## Work task
Copy out each line containing "meta" from the entries below.

## Provided data
Calculated properties

* GeBiSbSe₄, ultrathin sheet, in-plane strain: +1.2%, biaxial: PET-OMat-S (machine-learned potential) E(ε) − E(0) 1.481 meV atom⁻¹, average in-plane stress σ_2D (+ tensile, − compressive) 0.945 N/m
* GeSi₂N₄ (Pm, monoclinic), ε_biax = +1.5% in the (100) plane, all other strains zero: MACE-MPA-0 (machine-learned potential) E(ε) − E(0) 7.595 meV atom⁻¹, avg. in-plane stress (+ = tension) 6.932 GPa
* In₃Ga₂P₃As₂ (Imm2, orthorhombic), (001) in-plane biaxial strain of +0.5%: GGA-PBEsol E(ε) − E(0) 0.324 meV atom⁻¹, avg. in-plane stress (+ = tension) 0.473 GPa
* zirconium(IV) sulfide, ultrathin sheet, in-plane strain: +1%, biaxial: GFN1-xTB (tight binding) E(ε) − E(0) 1.656 meV atom⁻¹, average in-plane stress σ_2D (+ tensile, − compressive) 0.629 N/m
* Cu₃TaSe₂S₂ (Cmm2, orthorhombic), (001) in-plane biaxial strain of -1%: DFT-LDA E(ε) − E(0) 1.673 meV atom⁻¹, avg. in-plane stress (+ = tension) -1.247 GPa
* alpha-trisilicon tetranitride (P31c, trigonal), (0001) in-plane biaxial strain of -1.6%: MACE-MPA-0 (machine-learned potential) E(ε) − E(0) 7.800 meV atom⁻¹, avg. in-plane stress (+ = tension) -7.484 GPa
* WGeSi (I4mm, tetragonal), (001) in-plane biaxial strain of +3%: PET-MAD-S 1.6 (machine-learned potential) E(ε) − E(0) 30.73 meV atom⁻¹, avg. in-plane stress (+ = tension) 11.01 GPa
* RhCoAs (Pnma), +3.6% uniaxial strain along [010]: DFT-LDA (remark: doubtful: it includes the strain energy of another functional's geometry) E(ε) − E(0) 18.03 meV atom⁻¹
* ordered Hf₀.₂₅Zr₀.₇₅Se₂ (C2/m, monoclinic), uniaxial [100] strain of +2.4%: r2SCAN meta-GGA E(ε) − E(0) 2.612 meV atom⁻¹, tension-positive uniaxial stress 1.367 GPa
* Ba₃SrMo₄O₁₆ (P1, triclinic), (010) in-plane biaxial strain of +1.5%: r2SCAN meta-GGA E(ε) − E(0) 2.531 meV atom⁻¹, avg. in-plane stress (+ = tension) 1.625 GPa
* LiBaBi (P-62m, hexagonal), uniaxial [0001] strain of +1%: PBE+D3 E(ε) − E(0) 0.482 meV atom⁻¹, tension-positive uniaxial stress 0.454 GPa
* diarsenic trisulfide, ultrathin sheet, uniaxially strained in-plane by -1%, normal to a shortest lattice vector: PBEsol+D3 E(ε) − E(0) 0.487 meV atom⁻¹, σ_2D (uniaxial, tensile positive) -0.327 N/m
* InGaAlSb3 (P3m1), -3.6% biaxial strain in the (0001) plane: GGA-PBEsol E(ε) − E(0) 29.11 meV atom⁻¹, avg. in-plane stress (+ = tension) -4.262 GPa
* 4H-zinc(II) sulfide (P6₃mc, hexagonal), ε_biax = +3.6% in the (0001) plane, all other strains zero: SevenNet-0 (machine-learned potential) E(ε) − E(0) 25.63 meV atom⁻¹, avg. in-plane stress (+ = tension) 5.200 GPa
* GaAl₂Sb₃ (P3m1, trigonal), (10-10) in-plane biaxial strain of +1.6%: PBE+SOC E(ε) − E(0) 4.584 meV atom⁻¹, avg. in-plane stress (+ = tension) 1.486 GPa
* spinel CdGa2O4 (Fd-3m), +0.5% biaxial strain in the (001) plane: MACE-MPA-0 (machine-learned potential) E(ε) − E(0) 0.230 meV atom⁻¹, avg. in-plane stress (+ = tension) 0.619 GPa
* Ge₂Sc₂Te₅ (P-3m1, trigonal), (0001) in-plane biaxial strain of -1%: DFT-LDA E(ε) − E(0) 1.670 meV atom⁻¹, avg. in-plane stress (+ = tension) -0.968 GPa
* Sn3SSeTe (I4mm), +2% biaxial strain in the (100) plane, other dimensions held: CHGNet 0.3.0 (machine-learned potential) E(ε) − E(0) 3.919 meV atom⁻¹, avg. in-plane stress (+ = tension) 0.994 GPa
* cubic zirconium monocarbide, (110) in-plane biaxial strain of +2.4%: PET-MAD-S 1.6 (machine-learned potential) E(ε) − E(0) 21.27 meV atom⁻¹, avg. in-plane stress (+ = tension) 10.61 GPa
* Ti₂TaNbRu₄ (P4/mmm, tetragonal), (001) in-plane biaxial strain of +2.4%: GGA-PBEsol (remark: doubtful) E(ε) − E(0) 13.25 meV atom⁻¹
* Sn3Ge5 (P3m1), +2% uniaxial strain along [1-100]: GGA-PBE E(ε) − E(0) 2.596 meV atom⁻¹, tension-positive uniaxial stress 1.592 GPa
* copper indium ditelluride (R3m, rhombohedral), (0001) in-plane biaxial strain of +1.6%: PET-OMAD-S (machine-learned potential) E(ε) − E(0) 4.406 meV atom⁻¹, avg. in-plane stress (+ = tension) 1.448 GPa
* PtPdNi₂Si₄ (Pm, monoclinic), (010) in-plane biaxial strain of -2%: SevenNet-0 (machine-learned potential) E(ε) − E(0) 2.951 meV atom⁻¹, avg. in-plane stress (+ = tension) -1.727 GPa
* beta-cristobalite silicon dioxide (I-42d, tetragonal), (001) in-plane biaxial strain of +1%: GGA-PBE E(ε) − E(0) 0.138 meV atom⁻¹, avg. in-plane stress (+ = tension) 0.419 GPa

## Exercise result
* ordered Hf₀.₂₅Zr₀.₇₅Se₂ (C2/m, monoclinic), uniaxial [100] strain of +2.4%: r2SCAN meta-GGA E(ε) − E(0) 2.612 meV atom⁻¹, tension-positive uniaxial stress 1.367 GPa
* Ba₃SrMo₄O₁₆ (P1, triclinic), (010) in-plane biaxial strain of +1.5%: r2SCAN meta-GGA E(ε) − E(0) 2.531 meV atom⁻¹, avg. in-plane stress (+ = tension) 1.625 GPa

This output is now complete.